TASK TO COMPLETE: Please report, as a bare number, how many lines below include the string "over".

====================

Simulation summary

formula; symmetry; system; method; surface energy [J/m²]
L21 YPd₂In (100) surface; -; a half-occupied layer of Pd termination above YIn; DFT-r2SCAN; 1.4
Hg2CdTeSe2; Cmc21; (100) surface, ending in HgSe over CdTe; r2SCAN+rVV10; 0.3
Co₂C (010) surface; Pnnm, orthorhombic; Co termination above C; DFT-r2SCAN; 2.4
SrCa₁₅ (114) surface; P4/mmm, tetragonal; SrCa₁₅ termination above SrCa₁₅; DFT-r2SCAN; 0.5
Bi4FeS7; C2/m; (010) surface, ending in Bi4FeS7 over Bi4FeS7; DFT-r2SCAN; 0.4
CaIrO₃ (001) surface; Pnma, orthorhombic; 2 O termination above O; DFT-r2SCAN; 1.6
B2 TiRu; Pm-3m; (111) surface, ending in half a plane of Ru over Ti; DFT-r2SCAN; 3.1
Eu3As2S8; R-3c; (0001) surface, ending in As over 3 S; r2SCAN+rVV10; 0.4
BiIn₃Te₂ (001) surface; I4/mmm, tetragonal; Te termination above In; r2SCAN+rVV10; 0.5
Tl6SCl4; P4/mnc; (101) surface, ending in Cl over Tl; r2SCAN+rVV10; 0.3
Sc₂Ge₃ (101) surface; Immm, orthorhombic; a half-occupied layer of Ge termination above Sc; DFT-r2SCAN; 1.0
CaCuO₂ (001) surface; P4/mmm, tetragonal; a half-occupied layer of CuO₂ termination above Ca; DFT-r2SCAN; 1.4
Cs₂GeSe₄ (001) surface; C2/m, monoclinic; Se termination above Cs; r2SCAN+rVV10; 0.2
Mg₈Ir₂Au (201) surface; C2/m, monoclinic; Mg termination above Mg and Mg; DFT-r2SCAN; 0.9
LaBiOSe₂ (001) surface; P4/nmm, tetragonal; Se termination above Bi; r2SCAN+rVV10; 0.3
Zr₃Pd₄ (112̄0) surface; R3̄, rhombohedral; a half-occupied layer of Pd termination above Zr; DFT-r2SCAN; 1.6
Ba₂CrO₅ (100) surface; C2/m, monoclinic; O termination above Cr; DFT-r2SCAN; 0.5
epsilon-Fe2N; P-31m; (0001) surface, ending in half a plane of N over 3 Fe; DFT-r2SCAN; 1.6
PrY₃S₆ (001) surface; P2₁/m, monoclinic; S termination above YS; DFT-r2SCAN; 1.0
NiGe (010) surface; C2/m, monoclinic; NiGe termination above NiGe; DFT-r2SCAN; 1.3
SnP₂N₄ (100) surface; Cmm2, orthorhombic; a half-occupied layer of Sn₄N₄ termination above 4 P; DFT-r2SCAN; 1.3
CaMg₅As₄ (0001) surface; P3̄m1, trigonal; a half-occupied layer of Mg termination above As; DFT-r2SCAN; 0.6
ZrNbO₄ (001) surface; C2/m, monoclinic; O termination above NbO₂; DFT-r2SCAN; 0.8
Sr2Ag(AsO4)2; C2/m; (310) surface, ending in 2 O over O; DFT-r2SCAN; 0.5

====================

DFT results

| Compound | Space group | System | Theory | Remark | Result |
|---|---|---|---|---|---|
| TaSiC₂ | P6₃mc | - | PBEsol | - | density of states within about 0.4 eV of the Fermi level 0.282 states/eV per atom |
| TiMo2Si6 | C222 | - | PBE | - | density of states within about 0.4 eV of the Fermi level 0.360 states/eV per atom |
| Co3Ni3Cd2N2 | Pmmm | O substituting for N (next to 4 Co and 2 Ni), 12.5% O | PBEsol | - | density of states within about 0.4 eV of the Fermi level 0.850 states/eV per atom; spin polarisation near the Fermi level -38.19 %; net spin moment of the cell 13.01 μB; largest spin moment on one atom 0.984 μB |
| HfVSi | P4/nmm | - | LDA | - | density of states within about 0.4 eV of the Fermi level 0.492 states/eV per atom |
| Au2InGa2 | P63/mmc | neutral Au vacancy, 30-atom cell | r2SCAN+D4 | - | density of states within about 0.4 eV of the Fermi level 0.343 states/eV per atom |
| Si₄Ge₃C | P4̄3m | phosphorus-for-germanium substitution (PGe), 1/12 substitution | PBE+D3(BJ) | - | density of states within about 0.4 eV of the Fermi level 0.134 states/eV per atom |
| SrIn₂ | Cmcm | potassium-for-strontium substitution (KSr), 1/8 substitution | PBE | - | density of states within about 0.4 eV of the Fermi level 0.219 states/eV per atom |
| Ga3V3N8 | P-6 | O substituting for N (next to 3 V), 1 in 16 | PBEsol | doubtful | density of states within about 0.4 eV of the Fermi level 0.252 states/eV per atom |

====================

EXERCISE RESULT: 7